• _Directions_
Entries follow. Return each line that contains the word "relaxation".

• _Task data_

DFT results

bare ruthenium(0001), reaction [C4H10O3P]H* + Ru(EtCp)2 → [C4H10O3P]Ru(EtCp)* + EtCpH (Ru(EtCp)2 = bis(ethylcyclopentadienyl)ruthenium) at a full inhibitor layer of butylphosphonic acid (bound by BuPO3H2 → PC4H10O3* + ½ H2; 5.7 per nm²), less one molecule per cell,, 1.57 nm² supercell, gas pressure 10 Pa / transition-state theory on rev-vdW-DF2//r2SCAN+rVV10 (remark: not checked against measurements; from a constrained structure, not a true saddle; the reference layer relaxed to a lower form; with estimated vibrations) / log10 of the rate constant of the reaction from the adsorbed state in s⁻¹ (250 °C) -24.2
bare tungsten(110), tetrakis(dimethylamido)molybdenum adsorbed on a full inhibitor layer of (dimethylamino)trimethylsilane (bound by SiMe3(NMe2) → SiC5H14N* + ½ H2; 2.0 per nm²), 1.48 nm² surface unit cell / transition-state theory on optB88-vdW//r2SCAN+rVV10 (remark: not checked against measurements; with estimated vibrations) / log10 of the rate constant of molecular desorption in s⁻¹ (150 °C) 10.4 / log10 of the rate constant of molecular desorption in s⁻¹ (250 °C) 12.0 / log10 of the rate constant of molecular desorption in s⁻¹ (350 °C) 13.0
oxygen vacancy, low-density amorphous InGaZnO4, 4.75 g/cc, sample #4, 168 atoms / hybrid DFT (HSE06) (remark: a learned potential made the glass; not checked against measurements; corrected for the glass's own relaxation) / long-range migration barrier from the deepest site (charge +2) 1.53 eV
amorphous Si3N4 with 4.3 NH2 and 4.3 NH per nm², reaction Ru(tmm)(CO)3 → Ru(tmm)(CO)2* + CO (Ru(tmm)(CO)3 = tricarbonyl(trimethylenemethane)ruthenium) at a full inhibitor layer of methanesulfonic acid (bound by MeSO3H + NH2* → CH3SO3* + NH3; 3.4 per nm²), less one molecule per cell,, 1.16 nm² cell / rev-vdW-DF2//r2SCAN+rVV10 (remark: not checked against measurements; its edge-sharing tetrahedra may be unusually reactive; one patch of a glass that a learned potential made; the slab has a lower form) / reaction energy (from the separated reactants to the adsorbed products) 0.73 eV / reaction energy (from the separated reactants to the separated products) 0.89 eV
amorphous SiO2 with 4.1 OH per nm², bis(cyclopentadienyl)ruthenium adsorbed on a full inhibitor layer of bis(dimethylamino)dimethylsilane (bound by SiMe2(NMe2)2 + H* → SiC4H12N* + C2H7N; 2.1 per nm²), 1.45 nm² cell / transition-state theory on optB88-vdW//r2SCAN+rVV10 (remark: not checked against measurements; one patch of a glass that a learned potential made; the slab has a lower form; with estimated vibrations) / Arrhenius activation energy of molecular desorption (250 °C) 0.87 eV / log10 of the rate constant of molecular desorption in s⁻¹ (150 °C) 5.9 / log10 of the rate constant of molecular desorption in s⁻¹ (250 °C) 7.9 / log10 of the rate constant of molecular desorption in s⁻¹ (350 °C) 9.2
gas-phase dissociation AuMe(C2H4)⁺ → AuMe + C2H4⁺ / ωB97M-V//ωB97X-D3(BJ) (remark: not checked against measurements) / dissociation energy at 0 K 2.99 eV
bare Mo(110), triethylaluminium adsorbed, 1.12 nm² cell / rev-vdW-DF2//r2SCAN+rVV10 (remark: this method missed its lab check on desorption) / molecular adsorption energy (negative if bound) -2.26 eV
δ-ZnCl2(100), reaction Zn* + Cl* + C2H6(g) → Zn(C2H5)* + HCl(g) at a top Zn atom (originally bonded to 4 Cl), 1.82 nm² cell / HSE06-D3(BJ)//r2SCAN+rVV10 (remark: not checked against measurements) / reaction energy of the ligand's uptake 2.23 eV
Ga2O3 with an amorphous structure, Ga atom (neighbours O at 1.84, 1.86, 1.86 and 1.86 Å; nearest metal Ga at 3.08 Å; 4.13 Å from the defect) at an O vacancy holding one H (charge 0; as H on metal; the missing O was bonded to 3 Ga; nearest metals Ga at 1.7 Å, Ga at 1.9 Å, Ga at 2.1 Å, Ga at 2.8 Å and Ga at 3.1 Å) / DFT (r2SCAN) (remark: not checked against measurements; a learned potential made the glass; this method's Ga and In couplings were 30 to 70% too small in two measured radicals; the isotropic part lacks core polarization; this form is never the stable one in HSE06) / isotropic ⁶⁹Ga hyperfine coupling 247 MHz / principal ⁶⁹Ga hyperfine value (smallest in size) 241 MHz / principal ⁶⁹Ga hyperfine value (middle in size) 241 MHz / principal ⁶⁹Ga hyperfine value (largest in size) 259 MHz
baddeleyite-type hafnium dioxide, nitrogen–indium defect pair (N_O–In_Hf), defect charge +3, O site with CN = 3, C1 point symmetry / PBEsol at r2SCAN's lattice / mean distance from N to 2 O neighbours (for the defect's N) 1.364 Å
gas-phase electron-impact dissociative ionization Ag(PH3) + e⁻ → PH3⁺ + Ag + 2e⁻ / ωB97M-V//ωB97X-D3(BJ) (remark: not checked against measurements) / thermochemical threshold energy at 0 K 10.01 eV
hydroxylated monoclinic ZrO2(-111) facet bearing 4.5 bridging OH groups per square nanometer, reaction C6H11O* + H2O → C6H12O + OH* at a full inhibitor layer of 3-hexyne (bound by hexyne + H* → C6H11*; 3.0 per nm²), 1.33 nm² supercell, gas pressure 10 Pa / transition-state theory on ωB97M-V//r2SCAN+rVV10 (remark: r2SCAN+rVV10 missed its lab check on layers' densities and losses; the top comes before the co-reactant splits) / Arrhenius activation energy of the reaction from the adsorbed state (250 °C) 1.58 eV / log10 of the rate constant of the reaction from the adsorbed state in s⁻¹ (250 °C) -2.3 / log10 of the reverse rate constant in s⁻¹ (250 °C) 5.9 / log10 of the reaction probability per collision (250 °C) -8.3
PF3 adlayer on the Si-terminated Mo5Si3 (110) facet, 1.01 nm² surface supercell / rev-vdW-DF2 (remark: not checked against measurements; at best metastable in rev-vdW-DF2; a forced packing, past saturation) / mean adsorption energy per adsorbate (negative if bound) (6.0 per nm²) -0.36 eV
the gas-phase dissociative ionization e⁻ + VCl3(OEt) → VCl2(OEt) + Cl⁺ + 2 e⁻ / ωB97M-V//ωB97X-D3(BJ) (remark: not checked against measurements) / thermochemical threshold energy at 0 K 15.96 eV
H–Si(100)(2×1) with one Si–H bond per dimer atom, C atom (in C9H17HfN2; bonded to H, 2 C and Hf; one of 5 alike) of the adsorbed product of the step Si-H* + HfCp(NMe2)3 → Si-Hf(C5H5)(NMe2)2* + HNMe2, adsorbed at a surface density of 0.85 × 10¹⁴ per cm² / PBEsol ΔSCF on r2SCAN+rVV10 geometries (remark: not checked against measurements; the product may have lower forms) / core-level C 1s binding-energy shift (relative to C bonded to H, 2 C and Hf in gaseous HfCp(NMe2)3) -0.33 eV
an N vacancy near the interface of Si3N4 on the polar faces of GaN, 3.3 Å into the GaN from interface 2, the N face, (000-1), of GaN against Si3N4, total charge +2, reaction: H in the N vacancy → the vacancy + H on a nearby anion / DFT (r2SCAN) (remark: one path at one site in one model; a higher saddle may be missing; more than one step, with one saddle converged; only H's modes are counted; not checked against measurements) / zero-point correction to the forward barrier (with hydrogen) 0.133 eV / zero-point correction to the forward barrier (with deuterium) 0.094 eV / zero-point correction to the reverse barrier (with hydrogen) -0.033 eV / zero-point correction to the reverse barrier (with deuterium) -0.023 eV / zero-point correction to the reaction energy (with hydrogen) 0.166 eV / zero-point correction to the reaction energy (with deuterium) 0.117 eV
amorphous mixed oxide of indium, gallium and zinc in the atomic proportions 1:3:2, O atom (neighbours Ga at 1.83 Å (which has 4 O), Zn at 1.93 Å (4 O), Zn at 1.96 Å (4 O); 2.37 Å from the defect) at interstitial H (charge 0; as H on metal; nearest metals Zn at 1.8 Å, Ga at 1.9 Å, Ga at 2.8 Å, Ga at 2.8 Å and Zn at 3.1 Å) / HSE06 on r2SCAN geometries (remark: a learned potential made the glass; this form is never the stable one in HSE06) / net s spin on the atom (in its PAW sphere) 0.004 electrons / net p spin on the atom (in its PAW sphere) 0.199 electrons
scandium trialuminide (Pm-3m), Sc_Al at the (111) APB, R = 1/2[1-10] / r2SCAN (VASP) / relaxation volume (far from the fault) 11.3 Å³
CH3O* → CH3* + O* on Rh(211) / harmonic transition-state theory on rev-vdW-DF2 (remark: this method missed its lab check on barriers) / log10 of the forward rate constant in s⁻¹ (200 °C) -1.7 / log10 of the forward rate constant in s⁻¹ (300 °C) 0.9 / log10 of the forward rate constant in s⁻¹ (400 °C) 2.8 / log10 of the backward rate constant in s⁻¹ (300 °C, per site at unit coverages) -2.4
amorphous Ga-Zn oxide (Ga:Zn = 1:1), Ga atom (neighbours O at 1.81, 1.83, 1.83 and 1.89 Å; nearest metal Zn at 2.81 Å; 6.13 Å from the defect) at an O vacancy holding one H (charge 0; as H on metal; the missing O was bonded to 1 Ga and 2 Zn; nearest metals Zn at 1.5 Å, Zn at 2.1 Å, Ga at 2.7 Å, Ga at 3.0 Å and Ga at 3.4 Å) / LAK on r2SCAN geometries (remark: not checked against measurements; a learned potential made the glass; the isotropic part lacks core polarization; this form is never the stable one in HSE06) / isotropic ⁶⁹Ga hyperfine coupling 71.5 MHz / principal ⁶⁹Ga hyperfine value (smallest in size) 68.0 MHz / principal ⁶⁹Ga hyperfine value (middle in size) 68.6 MHz / principal ⁶⁹Ga hyperfine value (largest in size) 78.0 MHz
single Au atom on suspended pristine single-layer h-BN, 2% biaxial tension applied / HSE06+rVV10 on r2SCAN+rVV10 geometries (remark: not checked against measurements) / barrier to pass through the sheet from where it lands 8.27 eV
transition state 2 for aqueous-phase rupture of the Si–O bond by F⁻ in a Si(OSiH3)2(OCH3)-OSiH3 cluster representing SiO2, 3 further explicit waters, etchant at 1 mol/L, associative path; at this point: Si-O breaks / ωB97M-V/SMD//B3LYP-D4 / Si-O Wiberg bond order (bond to the leaving group) 0.16 / intrinsic atomic orbital charge on the central Si 1.95 e / intrinsic atomic orbital charge on the leaving O -1.03 e
Cu (Fm-3m), free-standing 3.1 nm thick (111) film, 15 atomic layers, with 9 H atoms/nm² adsorbed in an ordered layer on the top face, 300 K, current along [10-1] / DFT (r2SCAN) (remark: not checked against measurements) / ballistic conductance per width (Fermi level shifted by -0.2 eV) 32.5 G₀/nm / ballistic conductance per width (Fermi level shifted by -0.1 eV) 32.5 G₀/nm / ballistic conductance per width (Fermi level shifted by +0.1 eV) 32.1 G₀/nm / ballistic conductance per width (Fermi level shifted by +0.2 eV) 32.0 G₀/nm
tungsten disilicide (I4/mmm), slip on (011) with slip vector [100], interlayer gap 0.99 Å at the cut, equibiaxial compressive strain of 2% within the slip plane / DFT (r2SCAN) / slip vector length 3.147 Å
gaseous GaF3, name: gallium trifluoride / r2SCAN-D4//ωB97X-D3(BJ) (remark: not checked against measurements) / adiabatic ionization energy 13.47 eV / vertical electron affinity 0.77 eV / adiabatic electron affinity 1.95 eV / anion vertical detachment energy 3.24 eV
oxidation of the Si–Ge bond in the SiGe cluster model Si(GeH3)F2-GeH3 by HO2⁻ in water, with 3 extra water molecules treated explicitly, 1 mol L⁻¹ etchant, oxidation via a multistep mechanism / ωB97M-V/SMD//B3LYP-D4 (remark: this method missed its lab check) / Gibbs energy of the reactant complex relative to the separated reactants (25 °C) 23.1 kJ/mol / Gibbs energy of the intermediate relative to the separated reactants (adduct, 25 °C) -44.5 kJ/mol / Gibbs energy of the second transition state relative to the separated reactants (Ge-O forms, Si-Ge breaks, O-O breaks and H transfer, 25 °C) -16.5 kJ/mol / Gibbs energy of the product complex relative to the separated reactants (25 °C) -516.2 kJ/mol
bare alpha-Al2O3 (0001), Al atom (bonded to 3 C, and to O and Al of the surface) of intact adsorbed AlEt3, adsorbed at a surface density of 0.73 × 10¹⁴ per cm² / r2SCAN ΔSCF on r2SCAN+rVV10 geometries (remark: its lab check passed, but had no case like this; its calibration, in a metal, may not carry over; at best metastable, as a reacted form is lower) / core-level Al 2p3/2 binding energy (from the vacuum level of the adsorbate-free surface, calibrated to one measured line) 78.35 eV
gallium zinc oxide (amorphous, 1 Ga per 5 Zn), Ga atom (neighbours O at 1.81, 1.85 and 1.91 Å; nearest metal Zn at 2.76 Å; 1.59 Å from the defect) with the most spin in its sphere at an O vacancy (charge +1; the missing O was bonded to 2 Ga and 1 Zn; nearest metals Ga at 1.6 Å, Zn at 1.8 Å, Ga at 2.1 Å, Zn at 3.4 Å and Zn at 3.4 Å) / LAK on r2SCAN geometries (remark: not checked against measurements; a learned potential made the glass; the isotropic part lacks core polarization; this form is never the stable one in HSE06) / isotropic ⁶⁹Ga hyperfine coupling 1719 MHz / principal ⁶⁹Ga hyperfine value (smallest in size) 1643 MHz / principal ⁶⁹Ga hyperfine value (middle in size) 1645 MHz / principal ⁶⁹Ga hyperfine value (largest in size) 1870 MHz
gas-phase reaction Ni(dmamp)2 + NH3 → Ni(NH2)(dmamp) + Hdmamp, dmamp: 1-dimethylamino-2-methyl-2-propoxo / PBE0-D3(BJ) (remark: not checked against measurements; a ground state's spin is unsure) / reaction enthalpy at 298 K 100.4 kJ/mol / reaction entropy at 298 K and 1 bar 98 J/(mol K)
gas-phase dissociative ionization e⁻ + GaMe(hfac) → Ga(hfac)⁺ + CH3 + 2 e⁻, hfac: hexafluoroacetylacetonato / ωB97M-V//ωB97X-D3(BJ) (remark: not checked against measurements) / thermochemical threshold energy at 0 K 10.48 eV
the gas-phase reaction Sb(tBu)Cl2 → SbCl2 + tBu / ωB97M-V//PBE0-D3(BJ) / bond dissociation enthalpy at 298 K 218.4 kJ/mol / Gibbs energy of reaction at 298 K and 1 bar 159 kJ/mol / Gibbs energy of reaction at 500 K and 1 bar 119 kJ/mol / Gibbs energy of reaction at 700 K and 1 bar 79 kJ/mol
zinc-blende GeSi (F-43m), La on Si's site / hybrid DFT (HSE06) / distance from the La atom to its nearest neighbour, Ge (charge +1) 2.79 Å / displacement of the La atom from the lattice site (charge +1) 1.18 Å / distance from the La atom to its nearest neighbour, Ge (charge 0) 2.79 Å / displacement of the La atom from the lattice site (charge 0) 1.18 Å / distance from the La atom to its nearest neighbour, Ge (charge -1) 2.81 Å / displacement of the La atom from the lattice site (charge -1) 1.17 Å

• _Answer below_
oxygen vacancy, low-density amorphous InGaZnO4, 4.75 g/cc, sample #4, 168 atoms / hybrid DFT (HSE06) (remark: a learned potential made the glass; not checked against measurements; corrected for the glass's own relaxation) / long-range migration barrier from the deepest site (charge +2) 1.53 eV
scandium trialuminide (Pm-3m), Sc_Al at the (111) APB, R = 1/2[1-10] / r2SCAN (VASP) / relaxation volume (far from the fault) 11.3 Å³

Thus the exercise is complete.